» What you are asked to do:
An exact copy of the listing is what is needed here; write it out in full.

» Supplied information:
Predictions of a model fitted to DFT for materials that may not exist:

* amorphous Si0.53La0.47O1.094N0.447: ML-HSE06 hybrid DFT (remark: a learned potential made the glass) predicted E_gap (incl. tail states) 4.26 eV
* amorphous Si21Ga19Ge6Se54: ML-HSE06 hybrid DFT (remark: a learned potential made the glass) predicted bandgap without tail states 2.38 eV
* amorphous S94Mg6 oxide: ML-r2SCAN meta-GGA (remark: a learned potential made the glass) predicted E_gap (incl. tail states) 4.05 eV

» Solution to the problem:
Predictions of a model fitted to DFT for materials that may not exist:

* amorphous Si0.53La0.47O1.094N0.447: ML-HSE06 hybrid DFT (remark: a learned potential made the glass) predicted E_gap (incl. tail states) 4.26 eV
* amorphous Si21Ga19Ge6Se54: ML-HSE06 hybrid DFT (remark: a learned potential made the glass) predicted bandgap without tail states 2.38 eV
* amorphous S94Mg6 oxide: ML-r2SCAN meta-GGA (remark: a learned potential made the glass) predicted E_gap (incl. tail states) 4.05 eV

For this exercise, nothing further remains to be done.